▸ **WHAT YOU NEED TO DO**: Please copy out every line of the data word for word.

——————

compound & space group & method & calculated G0W0+BSE optical gap [eV] & lowest direct excitonic transition energy from G₀W₀ and the Bethe–Salpeter equation [eV] & calculated exciton binding energy included in the optical gap [eV] \\
\hline
SnIn₂ZnO₆ & Ibca & G0W0 with the Bethe-Salpeter equation (from r2SCAN) & 2.80 & 2.80 & 0.18 \\
Ba2InNbO6 & Fm-3m & G0W0 with the Bethe-Salpeter equation (from r2SCAN) & 4.45 & 4.51 & 1.02 \\
In₂Sc₄O₉ & P3̄c1 & G0W0 with the Bethe-Salpeter equation (from r2SCAN) & 5.54 & 5.54 & 0.31 \\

According to GLLB-SC, Zn4STe3 (space group P3m1) has a hole mass (harmonic mean over directions) of 0.267 m_e.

——————

▸ **ANSWER TO THIS PROBLEM**:
compound & space group & method & calculated G0W0+BSE optical gap [eV] & lowest direct excitonic transition energy from G₀W₀ and the Bethe–Salpeter equation [eV] & calculated exciton binding energy included in the optical gap [eV] \\
\hline
SnIn₂ZnO₆ & Ibca & G0W0 with the Bethe-Salpeter equation (from r2SCAN) & 2.80 & 2.80 & 0.18 \\
Ba2InNbO6 & Fm-3m & G0W0 with the Bethe-Salpeter equation (from r2SCAN) & 4.45 & 4.51 & 1.02 \\
In₂Sc₄O₉ & P3̄c1 & G0W0 with the Bethe-Salpeter equation (from r2SCAN) & 5.54 & 5.54 & 0.31 \\

According to GLLB-SC, Zn4STe3 (space group P3m1) has a hole mass (harmonic mean over directions) of 0.267 m_e.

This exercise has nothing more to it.